• Problem requirements
The required output is the exact run of lines below that opens at the line with "second [eV] |" and closes at the line with "check | 1.03 |".

• Data to examine
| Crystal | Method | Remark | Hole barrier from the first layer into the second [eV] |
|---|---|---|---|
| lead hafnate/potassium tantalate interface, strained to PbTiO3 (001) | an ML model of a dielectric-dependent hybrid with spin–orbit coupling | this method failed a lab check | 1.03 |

* * *

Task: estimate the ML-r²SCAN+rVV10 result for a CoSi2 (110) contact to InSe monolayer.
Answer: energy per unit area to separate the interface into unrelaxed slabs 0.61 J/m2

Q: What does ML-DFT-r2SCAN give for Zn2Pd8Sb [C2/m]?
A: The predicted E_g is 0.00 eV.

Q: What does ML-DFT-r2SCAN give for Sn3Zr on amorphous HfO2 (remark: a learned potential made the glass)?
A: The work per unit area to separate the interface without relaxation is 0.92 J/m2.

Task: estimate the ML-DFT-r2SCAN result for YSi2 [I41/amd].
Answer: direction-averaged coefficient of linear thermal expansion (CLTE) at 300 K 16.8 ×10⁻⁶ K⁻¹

• Task response
| Crystal | Method | Remark | Hole barrier from the first layer into the second [eV] |
|---|---|---|---|
| lead hafnate/potassium tantalate interface, strained to PbTiO3 (001) | an ML model of a dielectric-dependent hybrid with spin–orbit coupling | this method failed a lab check | 1.03 |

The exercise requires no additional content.